* **PROBLEM DETAILS**:
Write all of the entries out again exactly.

* **Dataset records**:
──────────

{"compound": "Ag2MnInS4", "space_group": "I-4", "method": "r²SCAN", "vibrational free energy F_vib at T = 50 K [meV atom⁻¹]": 31, "vibrational free energy F_vib at T = 100 K [meV atom⁻¹]": 25, "vibrational free energy F_vib at T = 200 K [meV atom⁻¹]": 2, "vibrational free energy F_vib at T = 298 K [meV atom⁻¹]": -31, "vibrational free energy F_vib at T = 600 K [meV atom⁻¹]": -175, "vibrational free energy F_vib at T = 1000 K [meV atom⁻¹]": -426}
{"compound": "NbP2S6", "space_group": "P1", "method": "r²SCAN+rVV10", "vibrational free energy F_vib at T = 50 K [meV atom⁻¹]": 50, "vibrational free energy F_vib at T = 100 K [meV atom⁻¹]": 47, "vibrational free energy F_vib at T = 200 K [meV atom⁻¹]": 34, "vibrational free energy F_vib at T = 298 K [meV atom⁻¹]": 11, "vibrational free energy F_vib at T = 600 K [meV atom⁻¹]": -97, "vibrational free energy F_vib at T = 1000 K [meV atom⁻¹]": -297}
{"compound": "potassium hexafluoromanganate(IV)", "space_group": "Fm-3m", "method": "r²SCAN+U", "vibrational free energy F_vib at T = 50 K [meV atom⁻¹]": 50, "vibrational free energy F_vib at T = 100 K [meV atom⁻¹]": 46, "vibrational free energy F_vib at T = 200 K [meV atom⁻¹]": 30, "vibrational free energy F_vib at T = 298 K [meV atom⁻¹]": 5, "vibrational free energy F_vib at T = 600 K [meV atom⁻¹]": -110, "vibrational free energy F_vib at T = 1000 K [meV atom⁻¹]": -320}
{"compound": "indium(III) selenide", "space_group": "R-3c", "method": "r²SCAN+rVV10", "vibrational free energy F_vib at T = 50 K [meV atom⁻¹]": 23, "vibrational free energy F_vib at T = 100 K [meV atom⁻¹]": 17, "vibrational free energy F_vib at T = 200 K [meV atom⁻¹]": -8, "vibrational free energy F_vib at T = 298 K [meV atom⁻¹]": -45, "vibrational free energy F_vib at T = 600 K [meV atom⁻¹]": -201, "vibrational free energy F_vib at T = 1000 K [meV atom⁻¹]": -469}
{"compound": "K2MnSe2", "space_group": "Ibam", "method": "r²SCAN+rVV10", "vibrational free energy F_vib at T = 50 K [meV atom⁻¹]": 22, "vibrational free energy F_vib at T = 100 K [meV atom⁻¹]": 16, "vibrational free energy F_vib at T = 200 K [meV atom⁻¹]": -9, "vibrational free energy F_vib at T = 298 K [meV atom⁻¹]": -46, "vibrational free energy F_vib at T = 600 K [meV atom⁻¹]": -203, "vibrational free energy F_vib at T = 1000 K [meV atom⁻¹]": -471}
{"compound": "Mn3SiO4F2", "space_group": "Pnma", "method": "r²SCAN+U", "vibrational free energy F_vib at T = 50 K [meV atom⁻¹]": 66, "vibrational free energy F_vib at T = 100 K [meV atom⁻¹]": 64, "vibrational free energy F_vib at T = 200 K [meV atom⁻¹]": 55, "vibrational free energy F_vib at T = 298 K [meV atom⁻¹]": 37, "vibrational free energy F_vib at T = 600 K [meV atom⁻¹]": -53, "vibrational free energy F_vib at T = 1000 K [meV atom⁻¹]": -228}
{"compound": "copper(II) fluorosulfate", "space_group": "P-1", "method": "r²SCAN+rVV10", "vibrational free energy F_vib at T = 50 K [meV atom⁻¹]": 91, "vibrational free energy F_vib at T = 100 K [meV atom⁻¹]": 89, "vibrational free energy F_vib at T = 200 K [meV atom⁻¹]": 79, "vibrational free energy F_vib at T = 298 K [meV atom⁻¹]": 62, "vibrational free energy F_vib at T = 600 K [meV atom⁻¹]": -21, "vibrational free energy F_vib at T = 1000 K [meV atom⁻¹]": -182}
{"compound": "inverse spinel Zn2SnO4", "space_group": "Imma", "method": "r²SCAN", "vibrational free energy F_vib at T = 50 K [meV atom⁻¹]": 62, "vibrational free energy F_vib at T = 100 K [meV atom⁻¹]": 61, "vibrational free energy F_vib at T = 200 K [meV atom⁻¹]": 52, "vibrational free energy F_vib at T = 298 K [meV atom⁻¹]": 35, "vibrational free energy F_vib at T = 600 K [meV atom⁻¹]": -54, "vibrational free energy F_vib at T = 1000 K [meV atom⁻¹]": -227}
{"compound": "scandium(III) selenide", "space_group": "C2/c", "method": "r²SCAN", "vibrational free energy F_vib at T = 50 K [meV atom⁻¹]": 29, "vibrational free energy F_vib at T = 100 K [meV atom⁻¹]": 26, "vibrational free energy F_vib at T = 200 K [meV atom⁻¹]": 6, "vibrational free energy F_vib at T = 298 K [meV atom⁻¹]": -24, "vibrational free energy F_vib at T = 600 K [meV atom⁻¹]": -161, "vibrational free energy F_vib at T = 1000 K [meV atom⁻¹]": -402}
{"compound": "Ba2MgTeO6", "space_group": "Fm-3m", "method": "r²SCAN", "vibrational free energy F_vib at T = 50 K [meV atom⁻¹]": 60, "vibrational free energy F_vib at T = 100 K [meV atom⁻¹]": 58, "vibrational free energy F_vib at T = 200 K [meV atom⁻¹]": 48, "vibrational free energy F_vib at T = 298 K [meV atom⁻¹]": 30, "vibrational free energy F_vib at T = 600 K [meV atom⁻¹]": -63, "vibrational free energy F_vib at T = 1000 K [meV atom⁻¹]": -243}
{"compound": "RbGd2CuS4", "space_group": "Cmcm", "method": "r²SCAN", "vibrational free energy F_vib at T = 50 K [meV atom⁻¹]": 30, "vibrational free energy F_vib at T = 100 K [meV atom⁻¹]": 26, "vibrational free energy F_vib at T = 200 K [meV atom⁻¹]": 6, "vibrational free energy F_vib at T = 298 K [meV atom⁻¹]": -25, "vibrational free energy F_vib at T = 600 K [meV atom⁻¹]": -163, "vibrational free energy F_vib at T = 1000 K [meV atom⁻¹]": -406}
{"compound": "K2Co(H2P2O7)2·2H2O", "space_group": "P-1", "method": "r²SCAN+U", "vibrational free energy F_vib at T = 50 K [meV atom⁻¹]": 143, "vibrational free energy F_vib at T = 100 K [meV atom⁻¹]": 142, "vibrational free energy F_vib at T = 200 K [meV atom⁻¹]": 134, "vibrational free energy F_vib at T = 298 K [meV atom⁻¹]": 120, "vibrational free energy F_vib at T = 600 K [meV atom⁻¹]": 53, "vibrational free energy F_vib at T = 1000 K [meV atom⁻¹]": -82}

──────────

* **EXERCISE SOLUTION**:
{"compound": "Ag2MnInS4", "space_group": "I-4", "method": "r²SCAN", "vibrational free energy F_vib at T = 50 K [meV atom⁻¹]": 31, "vibrational free energy F_vib at T = 100 K [meV atom⁻¹]": 25, "vibrational free energy F_vib at T = 200 K [meV atom⁻¹]": 2, "vibrational free energy F_vib at T = 298 K [meV atom⁻¹]": -31, "vibrational free energy F_vib at T = 600 K [meV atom⁻¹]": -175, "vibrational free energy F_vib at T = 1000 K [meV atom⁻¹]": -426}
{"compound": "NbP2S6", "space_group": "P1", "method": "r²SCAN+rVV10", "vibrational free energy F_vib at T = 50 K [meV atom⁻¹]": 50, "vibrational free energy F_vib at T = 100 K [meV atom⁻¹]": 47, "vibrational free energy F_vib at T = 200 K [meV atom⁻¹]": 34, "vibrational free energy F_vib at T = 298 K [meV atom⁻¹]": 11, "vibrational free energy F_vib at T = 600 K [meV atom⁻¹]": -97, "vibrational free energy F_vib at T = 1000 K [meV atom⁻¹]": -297}
{"compound": "potassium hexafluoromanganate(IV)", "space_group": "Fm-3m", "method": "r²SCAN+U", "vibrational free energy F_vib at T = 50 K [meV atom⁻¹]": 50, "vibrational free energy F_vib at T = 100 K [meV atom⁻¹]": 46, "vibrational free energy F_vib at T = 200 K [meV atom⁻¹]": 30, "vibrational free energy F_vib at T = 298 K [meV atom⁻¹]": 5, "vibrational free energy F_vib at T = 600 K [meV atom⁻¹]": -110, "vibrational free energy F_vib at T = 1000 K [meV atom⁻¹]": -320}
{"compound": "indium(III) selenide", "space_group": "R-3c", "method": "r²SCAN+rVV10", "vibrational free energy F_vib at T = 50 K [meV atom⁻¹]": 23, "vibrational free energy F_vib at T = 100 K [meV atom⁻¹]": 17, "vibrational free energy F_vib at T = 200 K [meV atom⁻¹]": -8, "vibrational free energy F_vib at T = 298 K [meV atom⁻¹]": -45, "vibrational free energy F_vib at T = 600 K [meV atom⁻¹]": -201, "vibrational free energy F_vib at T = 1000 K [meV atom⁻¹]": -469}
{"compound": "K2MnSe2", "space_group": "Ibam", "method": "r²SCAN+rVV10", "vibrational free energy F_vib at T = 50 K [meV atom⁻¹]": 22, "vibrational free energy F_vib at T = 100 K [meV atom⁻¹]": 16, "vibrational free energy F_vib at T = 200 K [meV atom⁻¹]": -9, "vibrational free energy F_vib at T = 298 K [meV atom⁻¹]": -46, "vibrational free energy F_vib at T = 600 K [meV atom⁻¹]": -203, "vibrational free energy F_vib at T = 1000 K [meV atom⁻¹]": -471}
{"compound": "Mn3SiO4F2", "space_group": "Pnma", "method": "r²SCAN+U", "vibrational free energy F_vib at T = 50 K [meV atom⁻¹]": 66, "vibrational free energy F_vib at T = 100 K [meV atom⁻¹]": 64, "vibrational free energy F_vib at T = 200 K [meV atom⁻¹]": 55, "vibrational free energy F_vib at T = 298 K [meV atom⁻¹]": 37, "vibrational free energy F_vib at T = 600 K [meV atom⁻¹]": -53, "vibrational free energy F_vib at T = 1000 K [meV atom⁻¹]": -228}
{"compound": "copper(II) fluorosulfate", "space_group": "P-1", "method": "r²SCAN+rVV10", "vibrational free energy F_vib at T = 50 K [meV atom⁻¹]": 91, "vibrational free energy F_vib at T = 100 K [meV atom⁻¹]": 89, "vibrational free energy F_vib at T = 200 K [meV atom⁻¹]": 79, "vibrational free energy F_vib at T = 298 K [meV atom⁻¹]": 62, "vibrational free energy F_vib at T = 600 K [meV atom⁻¹]": -21, "vibrational free energy F_vib at T = 1000 K [meV atom⁻¹]": -182}
{"compound": "inverse spinel Zn2SnO4", "space_group": "Imma", "method": "r²SCAN", "vibrational free energy F_vib at T = 50 K [meV atom⁻¹]": 62, "vibrational free energy F_vib at T = 100 K [meV atom⁻¹]": 61, "vibrational free energy F_vib at T = 200 K [meV atom⁻¹]": 52, "vibrational free energy F_vib at T = 298 K [meV atom⁻¹]": 35, "vibrational free energy F_vib at T = 600 K [meV atom⁻¹]": -54, "vibrational free energy F_vib at T = 1000 K [meV atom⁻¹]": -227}
{"compound": "scandium(III) selenide", "space_group": "C2/c", "method": "r²SCAN", "vibrational free energy F_vib at T = 50 K [meV atom⁻¹]": 29, "vibrational free energy F_vib at T = 100 K [meV atom⁻¹]": 26, "vibrational free energy F_vib at T = 200 K [meV atom⁻¹]": 6, "vibrational free energy F_vib at T = 298 K [meV atom⁻¹]": -24, "vibrational free energy F_vib at T = 600 K [meV atom⁻¹]": -161, "vibrational free energy F_vib at T = 1000 K [meV atom⁻¹]": -402}
{"compound": "Ba2MgTeO6", "space_group": "Fm-3m", "method": "r²SCAN", "vibrational free energy F_vib at T = 50 K [meV atom⁻¹]": 60, "vibrational free energy F_vib at T = 100 K [meV atom⁻¹]": 58, "vibrational free energy F_vib at T = 200 K [meV atom⁻¹]": 48, "vibrational free energy F_vib at T = 298 K [meV atom⁻¹]": 30, "vibrational free energy F_vib at T = 600 K [meV atom⁻¹]": -63, "vibrational free energy F_vib at T = 1000 K [meV atom⁻¹]": -243}
{"compound": "RbGd2CuS4", "space_group": "Cmcm", "method": "r²SCAN", "vibrational free energy F_vib at T = 50 K [meV atom⁻¹]": 30, "vibrational free energy F_vib at T = 100 K [meV atom⁻¹]": 26, "vibrational free energy F_vib at T = 200 K [meV atom⁻¹]": 6, "vibrational free energy F_vib at T = 298 K [meV atom⁻¹]": -25, "vibrational free energy F_vib at T = 600 K [meV atom⁻¹]": -163, "vibrational free energy F_vib at T = 1000 K [meV atom⁻¹]": -406}
{"compound": "K2Co(H2P2O7)2·2H2O", "space_group": "P-1", "method": "r²SCAN+U", "vibrational free energy F_vib at T = 50 K [meV atom⁻¹]": 143, "vibrational free energy F_vib at T = 100 K [meV atom⁻¹]": 142, "vibrational free energy F_vib at T = 200 K [meV atom⁻¹]": 134, "vibrational free energy F_vib at T = 298 K [meV atom⁻¹]": 120, "vibrational free energy F_vib at T = 600 K [meV atom⁻¹]": 53, "vibrational free energy F_vib at T = 1000 K [meV atom⁻¹]": -82}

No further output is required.